WHAT THE TASK REQUIRES: The expected answer holds every line from the first line of the data below through the line containing "O 3.232 9.33 13.007", exactly as written, and no other line.

DATA RECORDS:
——

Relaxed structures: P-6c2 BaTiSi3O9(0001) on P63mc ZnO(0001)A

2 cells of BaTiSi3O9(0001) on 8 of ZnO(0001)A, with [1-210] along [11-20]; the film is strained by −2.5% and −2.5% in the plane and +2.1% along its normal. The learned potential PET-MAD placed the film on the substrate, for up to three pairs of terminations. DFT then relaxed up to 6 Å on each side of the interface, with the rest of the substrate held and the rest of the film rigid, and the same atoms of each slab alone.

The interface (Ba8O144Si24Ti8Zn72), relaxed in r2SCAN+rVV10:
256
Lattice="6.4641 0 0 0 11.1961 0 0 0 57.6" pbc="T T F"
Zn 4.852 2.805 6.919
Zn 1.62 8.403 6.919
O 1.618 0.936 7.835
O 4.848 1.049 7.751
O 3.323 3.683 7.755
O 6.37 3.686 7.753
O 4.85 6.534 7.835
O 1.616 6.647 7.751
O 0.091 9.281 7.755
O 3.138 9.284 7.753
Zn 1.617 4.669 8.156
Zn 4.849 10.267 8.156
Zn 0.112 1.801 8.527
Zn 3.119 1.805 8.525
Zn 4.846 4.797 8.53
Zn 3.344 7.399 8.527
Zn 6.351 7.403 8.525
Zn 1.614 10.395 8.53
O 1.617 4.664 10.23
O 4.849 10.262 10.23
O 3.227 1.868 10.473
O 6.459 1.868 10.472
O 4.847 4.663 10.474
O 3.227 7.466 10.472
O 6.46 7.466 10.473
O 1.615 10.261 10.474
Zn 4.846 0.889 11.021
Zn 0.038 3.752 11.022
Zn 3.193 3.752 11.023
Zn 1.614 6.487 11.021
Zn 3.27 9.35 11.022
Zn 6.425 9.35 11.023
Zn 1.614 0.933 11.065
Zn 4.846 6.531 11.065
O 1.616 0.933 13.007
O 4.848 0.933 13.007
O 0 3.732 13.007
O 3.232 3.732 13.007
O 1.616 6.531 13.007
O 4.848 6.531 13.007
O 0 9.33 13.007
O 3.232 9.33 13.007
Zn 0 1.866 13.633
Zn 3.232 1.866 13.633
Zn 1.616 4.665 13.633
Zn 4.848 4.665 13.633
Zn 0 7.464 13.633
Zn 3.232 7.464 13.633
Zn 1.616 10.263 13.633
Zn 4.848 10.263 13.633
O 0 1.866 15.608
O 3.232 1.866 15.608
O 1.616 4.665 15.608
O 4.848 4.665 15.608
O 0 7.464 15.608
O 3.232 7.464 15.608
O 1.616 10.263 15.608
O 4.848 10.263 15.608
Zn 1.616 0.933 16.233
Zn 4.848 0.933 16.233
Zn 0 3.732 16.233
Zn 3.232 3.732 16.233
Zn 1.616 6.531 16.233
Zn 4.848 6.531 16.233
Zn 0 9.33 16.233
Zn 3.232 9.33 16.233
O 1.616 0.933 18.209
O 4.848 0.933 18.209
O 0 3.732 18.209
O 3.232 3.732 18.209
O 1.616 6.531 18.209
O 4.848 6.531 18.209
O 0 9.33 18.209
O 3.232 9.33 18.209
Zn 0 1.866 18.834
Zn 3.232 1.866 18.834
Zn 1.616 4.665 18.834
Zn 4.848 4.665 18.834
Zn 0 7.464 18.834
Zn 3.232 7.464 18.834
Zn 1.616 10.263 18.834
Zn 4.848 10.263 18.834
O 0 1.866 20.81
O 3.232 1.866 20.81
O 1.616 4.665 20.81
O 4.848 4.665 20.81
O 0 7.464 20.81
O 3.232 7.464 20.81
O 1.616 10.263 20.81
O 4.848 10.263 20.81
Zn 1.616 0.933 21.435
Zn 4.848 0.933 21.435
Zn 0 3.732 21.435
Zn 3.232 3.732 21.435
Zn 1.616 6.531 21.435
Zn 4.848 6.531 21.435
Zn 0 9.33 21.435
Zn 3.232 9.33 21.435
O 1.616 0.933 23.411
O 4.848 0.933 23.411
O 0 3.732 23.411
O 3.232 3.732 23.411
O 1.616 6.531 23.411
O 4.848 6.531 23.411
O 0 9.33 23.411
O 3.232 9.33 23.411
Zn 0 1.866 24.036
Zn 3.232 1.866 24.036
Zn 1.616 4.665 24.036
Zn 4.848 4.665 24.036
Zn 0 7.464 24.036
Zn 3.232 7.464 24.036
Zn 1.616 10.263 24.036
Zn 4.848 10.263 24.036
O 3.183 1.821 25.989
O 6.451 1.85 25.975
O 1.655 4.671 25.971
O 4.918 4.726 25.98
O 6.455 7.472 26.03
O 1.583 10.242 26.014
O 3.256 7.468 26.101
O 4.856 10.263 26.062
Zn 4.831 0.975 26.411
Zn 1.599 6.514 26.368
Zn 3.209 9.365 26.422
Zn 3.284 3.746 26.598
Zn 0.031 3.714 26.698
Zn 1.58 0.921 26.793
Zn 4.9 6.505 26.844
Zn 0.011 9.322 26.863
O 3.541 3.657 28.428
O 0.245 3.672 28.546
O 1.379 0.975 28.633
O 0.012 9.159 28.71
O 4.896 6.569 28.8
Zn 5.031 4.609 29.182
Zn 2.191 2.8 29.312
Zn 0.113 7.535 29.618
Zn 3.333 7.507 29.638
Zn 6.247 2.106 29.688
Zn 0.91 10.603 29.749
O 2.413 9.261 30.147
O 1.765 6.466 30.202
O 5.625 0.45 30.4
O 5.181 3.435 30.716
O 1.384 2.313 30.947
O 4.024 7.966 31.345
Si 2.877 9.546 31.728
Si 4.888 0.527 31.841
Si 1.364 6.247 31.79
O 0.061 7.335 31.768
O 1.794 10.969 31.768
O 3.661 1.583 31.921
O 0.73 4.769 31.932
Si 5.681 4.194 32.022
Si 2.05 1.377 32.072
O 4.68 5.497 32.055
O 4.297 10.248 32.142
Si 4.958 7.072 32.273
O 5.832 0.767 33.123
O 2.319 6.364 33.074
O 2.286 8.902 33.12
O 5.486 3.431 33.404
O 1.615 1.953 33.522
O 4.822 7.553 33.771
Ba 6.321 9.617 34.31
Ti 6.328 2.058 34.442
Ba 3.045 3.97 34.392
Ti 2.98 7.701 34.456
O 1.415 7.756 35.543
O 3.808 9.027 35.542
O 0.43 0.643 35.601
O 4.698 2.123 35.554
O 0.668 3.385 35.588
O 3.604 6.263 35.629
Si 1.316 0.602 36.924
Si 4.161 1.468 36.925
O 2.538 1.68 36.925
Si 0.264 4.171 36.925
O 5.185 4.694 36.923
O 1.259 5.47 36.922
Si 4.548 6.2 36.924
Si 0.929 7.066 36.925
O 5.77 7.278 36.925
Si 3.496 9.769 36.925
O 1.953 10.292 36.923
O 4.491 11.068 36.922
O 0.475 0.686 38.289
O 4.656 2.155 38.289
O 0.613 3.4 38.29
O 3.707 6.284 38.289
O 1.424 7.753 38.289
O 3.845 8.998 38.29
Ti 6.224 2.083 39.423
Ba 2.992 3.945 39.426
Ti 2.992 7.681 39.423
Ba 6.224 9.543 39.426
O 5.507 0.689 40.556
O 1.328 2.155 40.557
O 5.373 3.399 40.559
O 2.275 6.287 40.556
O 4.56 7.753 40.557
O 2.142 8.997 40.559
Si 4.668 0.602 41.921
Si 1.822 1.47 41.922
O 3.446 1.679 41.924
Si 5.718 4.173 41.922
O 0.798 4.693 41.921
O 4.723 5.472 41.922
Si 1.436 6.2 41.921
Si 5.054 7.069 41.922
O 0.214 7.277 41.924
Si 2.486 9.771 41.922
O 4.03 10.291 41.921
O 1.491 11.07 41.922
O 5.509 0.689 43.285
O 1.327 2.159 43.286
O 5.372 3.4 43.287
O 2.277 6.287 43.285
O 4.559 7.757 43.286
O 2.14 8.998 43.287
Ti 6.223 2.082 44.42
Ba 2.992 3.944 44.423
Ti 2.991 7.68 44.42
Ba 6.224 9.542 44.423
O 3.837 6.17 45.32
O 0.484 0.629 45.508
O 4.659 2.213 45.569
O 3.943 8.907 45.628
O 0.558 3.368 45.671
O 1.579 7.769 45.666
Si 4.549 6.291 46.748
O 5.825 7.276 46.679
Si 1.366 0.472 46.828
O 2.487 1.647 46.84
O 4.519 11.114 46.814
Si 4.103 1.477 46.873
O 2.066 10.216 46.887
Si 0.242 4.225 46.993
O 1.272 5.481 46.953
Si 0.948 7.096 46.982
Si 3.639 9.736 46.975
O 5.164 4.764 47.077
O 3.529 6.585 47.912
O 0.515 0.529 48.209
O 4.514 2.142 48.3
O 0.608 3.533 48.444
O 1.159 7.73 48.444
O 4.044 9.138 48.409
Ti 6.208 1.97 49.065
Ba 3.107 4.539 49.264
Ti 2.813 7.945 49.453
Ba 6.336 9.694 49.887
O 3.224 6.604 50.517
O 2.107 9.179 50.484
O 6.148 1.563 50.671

——

RESPONSE TO THE EXERCISE:
Relaxed structures: P-6c2 BaTiSi3O9(0001) on P63mc ZnO(0001)A

2 cells of BaTiSi3O9(0001) on 8 of ZnO(0001)A, with [1-210] along [11-20]; the film is strained by −2.5% and −2.5% in the plane and +2.1% along its normal. The learned potential PET-MAD placed the film on the substrate, for up to three pairs of terminations. DFT then relaxed up to 6 Å on each side of the interface, with the rest of the substrate held and the rest of the film rigid, and the same atoms of each slab alone.

The interface (Ba8O144Si24Ti8Zn72), relaxed in r2SCAN+rVV10:
256
Lattice="6.4641 0 0 0 11.1961 0 0 0 57.6" pbc="T T F"
Zn 4.852 2.805 6.919
Zn 1.62 8.403 6.919
O 1.618 0.936 7.835
O 4.848 1.049 7.751
O 3.323 3.683 7.755
O 6.37 3.686 7.753
O 4.85 6.534 7.835
O 1.616 6.647 7.751
O 0.091 9.281 7.755
O 3.138 9.284 7.753
Zn 1.617 4.669 8.156
Zn 4.849 10.267 8.156
Zn 0.112 1.801 8.527
Zn 3.119 1.805 8.525
Zn 4.846 4.797 8.53
Zn 3.344 7.399 8.527
Zn 6.351 7.403 8.525
Zn 1.614 10.395 8.53
O 1.617 4.664 10.23
O 4.849 10.262 10.23
O 3.227 1.868 10.473
O 6.459 1.868 10.472
O 4.847 4.663 10.474
O 3.227 7.466 10.472
O 6.46 7.466 10.473
O 1.615 10.261 10.474
Zn 4.846 0.889 11.021
Zn 0.038 3.752 11.022
Zn 3.193 3.752 11.023
Zn 1.614 6.487 11.021
Zn 3.27 9.35 11.022
Zn 6.425 9.35 11.023
Zn 1.614 0.933 11.065
Zn 4.846 6.531 11.065
O 1.616 0.933 13.007
O 4.848 0.933 13.007
O 0 3.732 13.007
O 3.232 3.732 13.007
O 1.616 6.531 13.007
O 4.848 6.531 13.007
O 0 9.33 13.007
O 3.232 9.33 13.007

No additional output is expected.